■ Task objective ■
Each line of the data below from the one holding "A: The dipole moment μ" to the one holding "A: The total dipole moment is 2.27 D.", inclusive, is to be reproduced exactly; no other line belongs in the answer.

Stored data entries
=== Begin Enclosure ===

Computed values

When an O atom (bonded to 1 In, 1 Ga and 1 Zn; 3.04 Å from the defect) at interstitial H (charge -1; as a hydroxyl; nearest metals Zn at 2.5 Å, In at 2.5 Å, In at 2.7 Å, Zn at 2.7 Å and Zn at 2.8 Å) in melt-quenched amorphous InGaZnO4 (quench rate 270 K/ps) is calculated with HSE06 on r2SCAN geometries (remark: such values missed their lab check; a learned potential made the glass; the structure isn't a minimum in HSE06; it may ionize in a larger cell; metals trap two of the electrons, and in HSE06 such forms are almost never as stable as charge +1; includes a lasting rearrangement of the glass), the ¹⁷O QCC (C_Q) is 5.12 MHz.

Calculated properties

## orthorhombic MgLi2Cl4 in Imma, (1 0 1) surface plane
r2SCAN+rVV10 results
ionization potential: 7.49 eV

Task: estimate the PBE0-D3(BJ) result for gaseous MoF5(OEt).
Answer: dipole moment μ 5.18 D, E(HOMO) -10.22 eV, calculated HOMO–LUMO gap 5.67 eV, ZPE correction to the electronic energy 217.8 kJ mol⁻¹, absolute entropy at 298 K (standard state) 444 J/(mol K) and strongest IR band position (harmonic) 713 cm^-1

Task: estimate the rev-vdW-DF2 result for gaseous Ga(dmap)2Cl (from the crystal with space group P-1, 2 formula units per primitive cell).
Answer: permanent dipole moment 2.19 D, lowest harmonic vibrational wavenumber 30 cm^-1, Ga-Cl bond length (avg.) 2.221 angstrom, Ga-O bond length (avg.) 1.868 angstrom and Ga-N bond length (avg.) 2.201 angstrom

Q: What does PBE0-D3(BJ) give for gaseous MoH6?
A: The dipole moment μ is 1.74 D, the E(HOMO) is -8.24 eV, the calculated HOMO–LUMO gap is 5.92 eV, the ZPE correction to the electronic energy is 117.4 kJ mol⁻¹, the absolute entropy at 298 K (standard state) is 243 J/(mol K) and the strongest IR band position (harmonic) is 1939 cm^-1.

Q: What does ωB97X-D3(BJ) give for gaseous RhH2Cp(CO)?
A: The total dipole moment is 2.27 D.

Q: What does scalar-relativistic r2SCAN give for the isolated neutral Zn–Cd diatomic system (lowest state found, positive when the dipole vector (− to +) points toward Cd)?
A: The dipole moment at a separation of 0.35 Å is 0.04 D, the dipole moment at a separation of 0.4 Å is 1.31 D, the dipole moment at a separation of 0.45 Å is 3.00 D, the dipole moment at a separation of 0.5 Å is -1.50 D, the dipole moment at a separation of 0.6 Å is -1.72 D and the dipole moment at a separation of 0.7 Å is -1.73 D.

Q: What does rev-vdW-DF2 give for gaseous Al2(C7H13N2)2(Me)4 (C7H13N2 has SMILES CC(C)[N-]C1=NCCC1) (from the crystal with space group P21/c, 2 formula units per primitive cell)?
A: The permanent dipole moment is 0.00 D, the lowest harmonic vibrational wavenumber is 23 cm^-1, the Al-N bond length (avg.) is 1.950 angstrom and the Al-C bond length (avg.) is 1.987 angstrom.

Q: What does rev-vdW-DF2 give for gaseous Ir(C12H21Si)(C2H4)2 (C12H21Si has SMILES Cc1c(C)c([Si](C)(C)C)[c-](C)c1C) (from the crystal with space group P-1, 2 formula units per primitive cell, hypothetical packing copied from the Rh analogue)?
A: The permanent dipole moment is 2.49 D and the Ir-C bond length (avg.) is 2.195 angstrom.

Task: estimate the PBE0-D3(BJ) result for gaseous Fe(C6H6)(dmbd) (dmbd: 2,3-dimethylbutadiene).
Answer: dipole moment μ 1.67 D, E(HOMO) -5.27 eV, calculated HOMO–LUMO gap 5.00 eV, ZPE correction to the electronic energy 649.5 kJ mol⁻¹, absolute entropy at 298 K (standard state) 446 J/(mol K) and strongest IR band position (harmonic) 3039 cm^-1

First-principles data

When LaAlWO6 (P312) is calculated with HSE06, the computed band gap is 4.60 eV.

=== End Enclosure ===

■ Output ■
A: The dipole moment μ is 1.74 D, the E(HOMO) is -8.24 eV, the calculated HOMO–LUMO gap is 5.92 eV, the ZPE correction to the electronic energy is 117.4 kJ mol⁻¹, the absolute entropy at 298 K (standard state) is 243 J/(mol K) and the strongest IR band position (harmonic) is 1939 cm^-1.

Q: What does ωB97X-D3(BJ) give for gaseous RhH2Cp(CO)?
A: The total dipole moment is 2.27 D.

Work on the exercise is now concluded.